• _REQUIRED ACTION_:
With the records as your source, report how many lines contain "yield". Add no other words.

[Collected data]
·····
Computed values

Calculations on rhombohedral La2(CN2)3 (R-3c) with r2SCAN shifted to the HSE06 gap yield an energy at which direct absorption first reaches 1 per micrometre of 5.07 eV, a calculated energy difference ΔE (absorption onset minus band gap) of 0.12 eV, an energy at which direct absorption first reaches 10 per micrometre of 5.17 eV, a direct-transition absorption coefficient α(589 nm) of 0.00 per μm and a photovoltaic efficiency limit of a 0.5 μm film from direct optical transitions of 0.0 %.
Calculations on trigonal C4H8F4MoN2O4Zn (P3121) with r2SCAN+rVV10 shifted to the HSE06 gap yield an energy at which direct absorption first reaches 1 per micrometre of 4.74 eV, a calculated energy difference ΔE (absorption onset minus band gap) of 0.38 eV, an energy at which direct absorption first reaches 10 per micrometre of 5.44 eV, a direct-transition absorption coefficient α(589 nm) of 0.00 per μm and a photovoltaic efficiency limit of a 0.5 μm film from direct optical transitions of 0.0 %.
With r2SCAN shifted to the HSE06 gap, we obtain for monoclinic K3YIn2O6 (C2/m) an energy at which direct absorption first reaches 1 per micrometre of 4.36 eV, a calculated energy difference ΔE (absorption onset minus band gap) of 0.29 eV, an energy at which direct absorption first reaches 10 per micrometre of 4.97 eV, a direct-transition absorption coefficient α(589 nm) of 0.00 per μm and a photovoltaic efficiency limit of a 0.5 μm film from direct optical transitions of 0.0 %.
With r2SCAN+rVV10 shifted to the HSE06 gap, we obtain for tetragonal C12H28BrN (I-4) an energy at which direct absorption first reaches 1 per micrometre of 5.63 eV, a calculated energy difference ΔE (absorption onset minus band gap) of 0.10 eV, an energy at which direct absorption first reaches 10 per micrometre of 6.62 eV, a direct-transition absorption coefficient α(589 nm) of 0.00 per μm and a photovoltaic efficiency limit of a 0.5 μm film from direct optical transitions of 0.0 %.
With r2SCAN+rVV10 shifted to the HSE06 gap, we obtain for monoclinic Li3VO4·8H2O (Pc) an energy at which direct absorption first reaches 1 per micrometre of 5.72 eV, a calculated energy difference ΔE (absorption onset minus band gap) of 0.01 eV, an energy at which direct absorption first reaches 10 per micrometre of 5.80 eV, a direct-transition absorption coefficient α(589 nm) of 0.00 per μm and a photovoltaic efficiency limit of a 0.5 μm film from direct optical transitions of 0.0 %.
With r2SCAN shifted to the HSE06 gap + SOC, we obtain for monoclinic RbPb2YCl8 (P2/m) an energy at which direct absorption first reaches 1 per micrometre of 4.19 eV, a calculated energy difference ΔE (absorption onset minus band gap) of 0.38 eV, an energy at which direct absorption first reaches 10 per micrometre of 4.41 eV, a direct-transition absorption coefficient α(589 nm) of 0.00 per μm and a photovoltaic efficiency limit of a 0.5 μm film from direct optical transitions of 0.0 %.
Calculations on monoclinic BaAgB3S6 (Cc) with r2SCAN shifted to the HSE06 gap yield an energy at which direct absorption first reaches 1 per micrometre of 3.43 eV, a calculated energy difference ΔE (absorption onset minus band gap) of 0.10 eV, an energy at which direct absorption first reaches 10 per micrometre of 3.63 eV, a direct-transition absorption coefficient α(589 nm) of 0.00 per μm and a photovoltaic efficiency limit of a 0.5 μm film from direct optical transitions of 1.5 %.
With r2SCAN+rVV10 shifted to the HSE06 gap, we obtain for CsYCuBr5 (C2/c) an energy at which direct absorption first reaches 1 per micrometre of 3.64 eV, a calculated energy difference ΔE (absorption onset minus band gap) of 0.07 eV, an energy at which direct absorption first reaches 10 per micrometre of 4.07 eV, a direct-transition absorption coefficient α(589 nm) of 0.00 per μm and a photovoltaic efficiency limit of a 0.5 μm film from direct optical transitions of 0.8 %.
·····
• _ANSWER SPACE_:
3